Assignment :: "Hf2CN4; P-3m1; H_i, optimal" appears in one line of the listing below; retype that line and every later line exactly, stopping at the end, and nothing else.

Data for analysis ::
┌──

Formula; Space group; Case; Method; Remark; Formation energy in the 0 charge state with the Fermi level at the valence band maximum [eV]
Si6Ge5; R-3c; V_Si, optimal growth conditions for forming the defect; ML-r2SCAN with HSE06 band edges; further charges may be stable; 2.68
LaOF; R-3m; N on O's site, in the growth that favours it most; ML-r2SCAN with HSE06 band edges; further charges may be stable; 1.91
CaTiSiO5; C2/c; Li on Ca's site, in the growth that favours it most; ML-r2SCAN with HSE06 band edges; further charges may be stable; 1.96
La2Hf2O7; C2/m; Si on Hf's site, in the growth that favours it most; ML-r2SCAN with HSE06 band edges; further charges may be stable; 0.86
PtTiGe; F-43m; Se_Ge, optimal growth conditions for forming the defect; ML-r2SCAN with HSE06 band edges; further charges may be stable; 1.97
CaSr2Si2O7; P-42_1m; O_i, optimal growth conditions for forming the defect; ML-r2SCAN with HSE06 band edges; further charges may be stable; 2.22
CoMg2S3; Cc; V_S, optimal growth conditions for forming the defect; ML-r2SCAN with HSE06 band edges; further charges may be stable; 2.66
Ba2P2S6 (barium hexathiohypodiphosphate); P2_1/c; Cl_S, optimal growth conditions for forming the defect; ML-r2SCAN+rVV10 with HSE06 band edges; further charges may be stable; 1.53
Hf2CN4; P-3m1; H_i, optimal growth conditions for forming the defect; ML-r2SCAN with HSE06 band edges; further charges may be stable; 2.52
BaMg3Cd3SiO9; P1; interstitial O, in the growth that favours it most; ML-r2SCAN with HSE06 band edges; further charges may be stable; 2.19
TiGeO4; Cmmm; C on O's site, in the growth that favours it most; ML-r2SCAN with HSE06 band edges; further charges may be stable; 4.78
SrGa2O4; P21/c; Br on O's site, in the growth that favours it most; ML-r2SCAN with HSE06 band edges; further charges may be stable; 2.97
SnGe7Te8; R3m; Sb_Ge, optimal growth conditions for forming the defect; ML-r2SCAN+rVV10 with HSE06 band edges; further charges may be stable; 0.79
CaSe (calcium selenide); P3_221; Se_i, optimal growth conditions for forming the defect; ML-r2SCAN+rVV10 with HSE06 band edges; further charges may be stable; 1.71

└──

Output ::
Hf2CN4; P-3m1; H_i, optimal growth conditions for forming the defect; ML-r2SCAN with HSE06 band edges; further charges may be stable; 2.52
BaMg3Cd3SiO9; P1; interstitial O, in the growth that favours it most; ML-r2SCAN with HSE06 band edges; further charges may be stable; 2.19
TiGeO4; Cmmm; C on O's site, in the growth that favours it most; ML-r2SCAN with HSE06 band edges; further charges may be stable; 4.78
SrGa2O4; P21/c; Br on O's site, in the growth that favours it most; ML-r2SCAN with HSE06 band edges; further charges may be stable; 2.97
SnGe7Te8; R3m; Sb_Ge, optimal growth conditions for forming the defect; ML-r2SCAN+rVV10 with HSE06 band edges; further charges may be stable; 0.79
CaSe (calcium selenide); P3_221; Se_i, optimal growth conditions for forming the defect; ML-r2SCAN+rVV10 with HSE06 band edges; further charges may be stable; 1.71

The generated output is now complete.